### Task brief
Begin at the line containing "- InS (Pnnm, orthorhombic), neutral" in the data below and go on through the line containing "KScGeO₄ is 79", repeating each line exactly; include both ends and no other line.

### Provided entries

KSbO₃/NaTaO₃ interface (substrate: AgNbO₃(001)) by an ML model of a dielectric-dependent hybrid with spin–orbit coupling (remark: this method failed a lab check) => barrier height for electrons going from KSbO₃ to NaTaO₃ 3.1 eV
Rb2As4S7 (P-1), (100) surface by ML-r2SCAN+rVV10 => E_surf 0.2 J m⁻²
amorphous Sb33Ge20Si12S35 by ML-r2SCAN+rVV10 (remark: a learned potential made the glass) => elastic modulus (E) 29 GPa
monoclinic CeCN₂Cl (P2₁/m, No. 11) by ML-DFT-r2SCAN => ε_∞ (r2SCAN) 4.4
(100)-oriented orthorhombic IrCoLa₂ surface (Amm2, No. 38) by ML-DFT-r2SCAN => E_surf 0.8 J m⁻²
OsP₂(101) deposited on SiO₂(001) (I4̄2d) by ML-r2SCAN+rVV10 (remark: this method failed a lab check) => work of separation (WoS) 1.7 J m⁻²
amorphous Ge44Hf31Nb20Si5 oxide by ML-DFT-r2SCAN (remark: a learned potential made the glass) => static k value 11
cubic HgNi₆Cs₂Fr₄Se₉ (Fm3̄m, No. 225) by ML-r2SCAN and r2SCAN+rVV10 => ε(0) 10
formula & symmetry & case & functional & result \\
\hline
trigonal Al$_5$MoO$_9$ & P$\bar{3}$, no. 147 & calculated at 300 K & ML-r2SCAN & median phonon MFP for thermal transport 77 nm \\
tetragonal LaNi$_2$Cl$_7$ & P4$_1$2$_1$2, no. 92 & - & ML-r2SCAN & mean longitudinal optical phonon energy 26.9 meV \\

Neural-network predictions for real and hypothetical materials (not first-principles results)

glassy aluminum silicon oxynitride (Si/(Al+Si) = 0.15, N/(N+O) = 0.38)
functional: ML-r²SCAN
remark: a learned potential made the glass
static dielectric constant: 9.0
{"compound": "silicon monotelluride (SiTe)", "space_group": "C2/m, no. 12", "system": "temp. 300 K", "method": "ML-r2SCAN+rVV10", "isotopically pure lattice thermal conductivity [W/mK]": 5.8}
{"compound": "Cr1 K1 O7 V2", "space_group": "P2/c, no. 13", "system": "temp. 300 K", "method": "ML-r2SCAN+U", "isotopically pure lattice thermal conductivity [W/mK]": 3.7}
{"compound": "LaF3", "space_group": "P-3c1", "system": "at 300 K", "method": "ML-DFT (r2SCAN)", "isotopically pure lattice thermal conductivity [W/mK]": 2.05}
{"compound": "lithium aluminum disulfide (LiAlS₂)", "space_group": "I4̄2d, no. 122", "method": "ML-DFT (r2SCAN)", "average lattice thermal conductivity κL at 300 K without isotope scattering (Boltzmann transport equation, r2SCAN) [W/mK]": 19.7}
{"compound": "Al1 Be1 Dy1 O6 Ti1", "space_group": "P2₁2₁2₁, no. 19", "system": "temperature: 300", "method": "ML-DFT (r2SCAN)", "average lattice thermal conductivity κL at 300 K without isotope scattering (Boltzmann transport equation, r2SCAN) [W/mK]": 6.7}
{"compound": "Ba5 In2 P14 Sr2", "space_group": "Pbam, no. 55", "method": "ML-DFT (r2SCAN)", "average lattice thermal conductivity κL at 300 K without isotope scattering (Boltzmann transport equation, r2SCAN) [W/mK]": 1.45}
{"compound": "K1 S1 Se1 Y1", "space_group": "R3m, no. 160", "system": "temp. 300 K", "method": "ML-DFT (r2SCAN)", "isotopically pure lattice thermal conductivity [W/mK]": 4.4}
{"compound": "Mo1 Pd1 Rb2 S4", "space_group": "P4̄2₁m, no. 113", "method": "ML-DFT (r2SCAN)", "average lattice thermal conductivity κL at 300 K without isotope scattering (Boltzmann transport equation, r2SCAN) [W/mK]": 0.71}
{"compound": "In4 Te5", "space_group": "I4₁md, no. 109", "system": "temp. 300 K", "method": "ML-r2SCAN+rVV10", "isotopically pure lattice thermal conductivity [W/mK]": 0.64}
{"compound": "Ba2LaTaO6", "space_group": "Pc", "system": "at 300 K", "method": "ML-DFT (r2SCAN)", "isotopically pure lattice thermal conductivity [W/mK]": 1.14}
{"compound": "NaSmNp4Se8", "space_group": "P21", "method": "ML-r2SCAN+rVV10", "average lattice thermal conductivity κL at 300 K without isotope scattering (Boltzmann transport equation, r2SCAN) [W/mK]": 1.33}
{"compound": "ordered Cs₀.₅Li₀.₅InCl₄", "space_group": "R3̄, no. 148", "system": "temp. 300 K", "method": "ML-r2SCAN+rVV10", "isotopically pure lattice thermal conductivity [W/mK]": 0.43}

Output of a DFT surrogate for possibly hypothetical materials (not simulated directly)

- InS (Pnnm, orthorhombic), neutral S monovacancy, S-rich: ML-r2SCAN meta-GGA formation energy E_f 2.56 eV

Estimates, from a fitted model

# ML-estimated bulk modulus K [GPa]
Ni₀.₃₈₄₈Ga₀.₀₉₆₂Fe₂.₅₁₄O₄ is 194
Ca₂Tl₂C₃O₉ is 46.2
LiZn₂CdF₇ is 78
KScSn₂S₆ is 26.6
Ba₀.₉Sr₀.₁ZnAsF is 56
B₂Zr₄N₆C is 211
WH is 258
YZn₃I₉ is 13.0
C2/m Sc6As5 is 91
KScGeO₄ is 79
SrCd₈Te₃Se₆ is 46.4
Fe4As3H4NO12 is 61
H₄O₆SZn is 39.4
SbAl₂Se₄ is 21.3
Au₀.₅Pd₀.₅Te₂ is 52
MnCo is 168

B₁₀Mo₆Rh₅W₄ (#150) | ML-r²SCAN, quasi-harmonic to first order | direction-averaged linear expansion coefficient α_L(300 K) computed with the r2SCAN functional 5.9 ppm/K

Predictions of a model fitted to DFT:

Compound	Symmetry	Functional	Universal anisotropy
Cr3CaIn2C2	P3m1	ML-r2SCAN	0.075
Sr3Cu2Ga2	C2/m	ML-r2SCAN	1.35
Pt₉Ge₃B₅	P6̄2m	ML-r2SCAN	0.94
La₅Si₂Sn₅Ge₃Ir₆Rh₄	I4mm	ML-r2SCAN	0.122
actinium yttrium cobalt germanide (AcYCoGe₂)	P1̄	ML-r2SCAN	0.40
U-Pd-Sn compound U₂Pd₂Sn	P2/m	ML-r2SCAN	0.46
Be2TeSe	I-42d	ML-r²SCAN+rVV10	0.43
Sr₃Ti₂InNi₈Rh₂	C2/m	ML-r2SCAN	0.73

Crystal	Symmetry	Method	Rigidity modulus [GPa]
trigonal Bi₈Ni₃In₇	No. 164	ML-r²SCAN+rVV10	15
triclinic Al₃Li₃GeO₄F₈	No. 2	ML-r2SCAN meta-GGA	69
tetragonal plutonium diselenide (PuSe₂)	No. 140	ML-r²SCAN+rVV10	36
orthorhombic Zr₁₀ON₁₀	No. 57	ML-DFT (PBEsol)	156
Hf3B3Sb2	P-3m1	ML-r2SCAN meta-GGA	38
orthorhombic Fe₆HfSi₄P₂	No. 71	ML-r2SCAN meta-GGA	133
tetragonal GaSn₃Mg₄Sr₂	No. 115	ML-r2SCAN meta-GGA	24
monoclinic OsAsSe	No. 14	ML-r2SCAN meta-GGA	117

A fitted model's guesses for real and hypothetical materials (not simulated directly).

Formula & Symmetry & Method & Resistivity–mean free path product along the worst axis [×10⁻¹⁶ Ω m²] \\
\hline
Ca4La8Y9Pd3 & P-42m & ML-r²SCAN & 75 \\
tetragonal Ni$_{8}$Sn & No. 139 & ML-r²SCAN & 8.8 \\
monoclinic Nb$_{2}$W$_{5}$Tc$_{5}$ & No. 12 & ML-r²SCAN & 12.9 \\
orthorhombic V$_{12}$Fe$_{3}$Ti & No. 47 & ML-r²SCAN & 15.1 \\
Y2Ag12Ga5 & R-3m & ML-r²SCAN & 19.1 \\
trigonal Zr$_{2}$Ir$_{12}$Zn$_{7}$ & No. 147 & ML-r²SCAN & 29.0 \\
tetragonal Ca$_{2}$Sc$_{4}$Ga$_{9}$Sn$_{9}$ & No. 121 & ML-r²SCAN & 35.5 \\
rhombohedral Mn$_{2}$Au$_{3}$P & No. 166 & ML-r²SCAN & 27.1 \\
rhombohedral La$_{2}$CaNi$_{9}$ & No. 166 & ML-r²SCAN & 27.6 \\
tetragonal LaV$_{3}$Fe$_{2}$BP$_{2}$ & No. 107 & ML-r²SCAN & 53 \\
rhombohedral Ni$_{8}$C$_{3}$O & No. 166 & ML-r2SCAN+rVV10 & 17.8 \\
tetragonal Y$_{2}$In$_{2}$Bi$_{5}$ & No. 123 & ML-r2SCAN+rVV10 & 23.5 \\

ML estimates for materials that may not exist (not calculations).

Q: What does ML-r²SCAN+rVV10 give for triclinic Rb2Hf3SeO6 (#2)?
A: The hole mass is 1.71 m_e.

Estimates, from a fitted model

For each compound: ML-estimated Debye temperature [K]; ML-estimated volume per atom [Å³]; ML-estimated highest optical phonon frequency [cm⁻¹]
CuNbPtZr is 223 16.51 230
Zr2Ni0.68Fe0.32 is 228 18.73 210
O4RhPb2 is 219 15.17 610
NbTlFe is 261 17.21 250
Tb4Ti3Al12Si16 is 487 17.42 430
TmB2Os is 431 12.14 690
CoIrB is 387 10.21 540
Cr1.47Fe0.53GeC is 492 11.09 640
trigonal Sn2Te6Mn3 (P-31c) is 149 28.6 200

### Answer area
- InS (Pnnm, orthorhombic), neutral S monovacancy, S-rich: ML-r2SCAN meta-GGA formation energy E_f 2.56 eV

Estimates, from a fitted model

# ML-estimated bulk modulus K [GPa]
Ni₀.₃₈₄₈Ga₀.₀₉₆₂Fe₂.₅₁₄O₄ is 194
Ca₂Tl₂C₃O₉ is 46.2
LiZn₂CdF₇ is 78
KScSn₂S₆ is 26.6
Ba₀.₉Sr₀.₁ZnAsF is 56
B₂Zr₄N₆C is 211
WH is 258
YZn₃I₉ is 13.0
C2/m Sc6As5 is 91
KScGeO₄ is 79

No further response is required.